- _EXERCISE OBJECTIVE_: Within the records below is a range that opens at the line with "A: The adsorption energy of CO by HSE06+D4" and closes at the line with "(space group Pnnm)?". Return that range word for word, both ends included, and only that range.

╔══

Q: What does an ML model of the study of adsorption in HSE06+D4 (starting from r2SCAN+rVV10's structures) give for the (0001) face of InHf3C2 (space group P6_3/mmc)?
A: The adsorption energy of O by HSE06+D4 is -3.49 eV.

Task: estimate the ML model of the study of adsorption in HSE06 (starting from r2SCAN's structures) result for the (2 1 1) face of Ir2Y5Sb (space group I4/mcm).
Answer: adsorption energy of H by HSE06 -1.02 eV

Task: estimate the ML model of the study of adsorption in HSE06+D4 (starting from r2SCAN's structures) result for the (111) surface of Mn4TiN4 (space group P-43m).
Answer: adsorption energy of H by HSE06+D4 -0.89 eV

Task: estimate the ML-r2SCAN result for the (0 0 1) face of Mg2ZnCo3SiSn2 (space group P1).
Answer: adsorption energy of CH3 by r2SCAN 0.38 eV

Task: estimate the ML-r2SCAN result for the (1 0 0) face of ZrTe12 (space group Fm-3m).
Answer: adsorption energy of O by r2SCAN 1.32 eV

Q: What does an ML model of the study of adsorption in HSE06 (starting from r2SCAN's structures) give for the (0001) surface of Zr3BSe2 (space group P63/mmc)?
A: The adsorption energy of H by HSE06 is -1.25 eV.

Q: What does ML-RPBE give for the (0 0 1) face of In2Te (space group C2/m)?
A: The adsorption energy of O by RPBE is 0.77 eV.

Task: estimate the ML-r2SCAN result for the (1 1 0) face of ZnCu4Ca (space group F-43m).
Answer: adsorption energy of H by r2SCAN -0.57 eV

Task: estimate the ML model of the study of adsorption in HSE06 (starting from r2SCAN+rVV10's structures) result for the (0 0 1) face of Th3As5Te (space group Pmmn).
Answer: adsorption energy of CO by HSE06 -0.41 eV

Q: What does an ML model of the study of adsorption in HSE06 (starting from r2SCAN's structures) give for the (1 3 1) face of ThB2C (space group Cmmm)?
A: The adsorption energy of CO by HSE06 is -1.77 eV.

Task: estimate the ML-r2SCAN result for the (1 3 0) face of CeSi (space group Cmcm).
Answer: adsorption energy of H2O by r2SCAN -0.72 eV

Q: What does an ML model of the study of adsorption in HSE06+D4 (starting from r2SCAN's structures) give for the (1 1 0) face of LiVO3 (space group C2/c)?
A: The adsorption energy of N by HSE06+D4 is 2.78 eV.

Task: estimate the ML model of the study of adsorption in HSE06 (starting from r2SCAN+rVV10's structures) result for the (01-18) face of Pb4Hg (space group R-3m).
Answer: adsorption energy of CO by HSE06 0.01 eV

Q: What does ML-RPBE give for the (101) surface of Rh3Y (space group P4/mbm)?
A: The adsorption energy of O by RPBE is -0.60 eV.

Task: estimate the ML model of the study of adsorption in HSE06+D4 (starting from r2SCAN's structures) result for the (0 1 0) face of TaIn6Co12Te12 (space group P2_1/m).
Answer: adsorption energy of H by HSE06+D4 -0.76 eV

Q: What does an ML model of the study of adsorption in HSE06+D4 (starting from r2SCAN's structures) give for the (1 1 -3) face of Sn2Zn3Sr (space group C2/m)?
A: The adsorption energy of H by HSE06+D4 is -0.18 eV.

Q: What does an ML model of the study of adsorption in HSE06+D4 (starting from r2SCAN's structures) give for the (001) surface of Y2Cu3 (space group Cmcm)?
A: The adsorption energy of O by HSE06+D4 is -2.67 eV.

Task: estimate the ML-RPBE result for the (0001) face of InHf2N (space group P6_3/mmc).
Answer: adsorption energy of H by RPBE -1.27 eV

Q: What does an ML model of the study of adsorption in HSE06 (starting from r2SCAN's structures) give for the (102) surface of PrPd2S2 (space group P4/nmm)?
A: The adsorption energy of H by HSE06 is -0.18 eV.

Task: estimate the ML-RPBE result for the (1 3 1) face of Sc3SrTe6 (space group C2/m).
Answer: adsorption energy of CO by RPBE -0.45 eV

Q: What does ML-RPBE give for the (0 1 0) face of PbMgSr2O8 (space group Cm)?
A: The adsorption energy of OH by RPBE is 0.57 eV.

Q: What does an ML model of the study of adsorption in HSE06+D4 (starting from r2SCAN's structures) give for the (10-14) face of Cs2O (space group R-3m)?
A: The adsorption energy of CO by HSE06+D4 is -1.13 eV.

Q: What does an ML model of the study of adsorption in HSE06 (starting from r2SCAN+rVV10's structures) give for the (11-22) face of Sn2Zr5Li4Te14 (space group P-6m2)?
A: The adsorption energy of H by HSE06 is -0.15 eV.

Q: What does an ML model of the study of adsorption in HSE06 (starting from r2SCAN's structures) give for the (111) surface of Co2AlLa5 (space group Pnnm)?
A: The adsorption energy of S by HSE06 is -3.45 eV.

Task: estimate the ML model of the study of adsorption in HSE06+D4 (starting from r2SCAN's structures) result for the (1 1 -2) face of PtMn3S6 (space group C2/m).
Answer: adsorption energy of N by HSE06+D4 1.29 eV

Q: What does ML-RPBE give for the (0001) surface of YNiO3 (space group R-3m)?
A: The adsorption energy of Cl by RPBE is 0.03 eV.

Q: What does ML-RPBE give for the (010) surface of Y6Zr2Mn8Se6O15 (space group Ima2)?
A: The adsorption energy of H by RPBE is 0.06 eV.

Task: estimate the ML-BEEF-vdW, on RPBE's structures result for the (0 1 0) face of ordered LaGe0.25Si0.75 (space group Pmm2).
Answer: adsorption energy of H by BEEF-vdW -0.49 eV

Q: What does ML-r2SCAN give for the (01-12) surface of Te12Ge5 (space group R-3m)?
A: The adsorption energy of H by r2SCAN is 0.00 eV.

Task: estimate the ML model of the study of adsorption in HSE06 (starting from r2SCAN's structures) result for the (1 1 0) face of Bi2MgZr5 (space group I4/mcm).
Answer: adsorption energy of CO by HSE06 -3.26 eV

Q: What does ML-BEEF-vdW, on RPBE's structures give for the (0001) face of Ir3Y2Si (space group R-3m)?
A: The adsorption energy of H by BEEF-vdW is -0.56 eV.

Task: estimate the ML-BEEF-vdW, on RPBE's structures result for the (110) surface of Co2MnMg (space group Fm-3m).
Answer: adsorption energy of O by BEEF-vdW -1.32 eV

╚══

- _SOLUTION TO THIS EXERCISE_:
A: The adsorption energy of CO by HSE06+D4 is -1.13 eV.

Q: What does an ML model of the study of adsorption in HSE06 (starting from r2SCAN+rVV10's structures) give for the (11-22) face of Sn2Zr5Li4Te14 (space group P-6m2)?
A: The adsorption energy of H by HSE06 is -0.15 eV.

Q: What does an ML model of the study of adsorption in HSE06 (starting from r2SCAN's structures) give for the (111) surface of Co2AlLa5 (space group Pnnm)?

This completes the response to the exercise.